- BRIEF -
For the material that follows, state how many lines contain the word "atomic", and add nothing.

- INFORMATION PROVIDED -
-*-*-
Q: What does r2SCAN+rVV10 give for C10H10Cl2CoN2O2 [C2/c, no. 15]?
A: The mean net atomic charge of N from Bader analysis is -1.37 e, the mean net atomic charge of H from Bader analysis is 0.19 e, the mean net atomic charge of Co from Bader analysis is 1.27 e, the mean net atomic charge of C from Bader analysis is 0.35 e, the mean net atomic charge of O from Bader analysis is -1.24 e and the mean net atomic charge of Cl from Bader analysis is -0.71 e.

Task: estimate the r2SCAN meta-GGA result for K2 Mo1 O8 P1 Yb1 [Ibca, no. 73].
Answer: mean net atomic charge of K from Bader analysis 0.89 e, mean net atomic charge of Yb from Bader analysis 2.26 e, mean net atomic charge of Mo from Bader analysis 2.70 e, mean net atomic charge of P from Bader analysis 3.87 e and mean net atomic charge of O from Bader analysis -1.33 e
-*-*-
- RESPONSE BOX -
2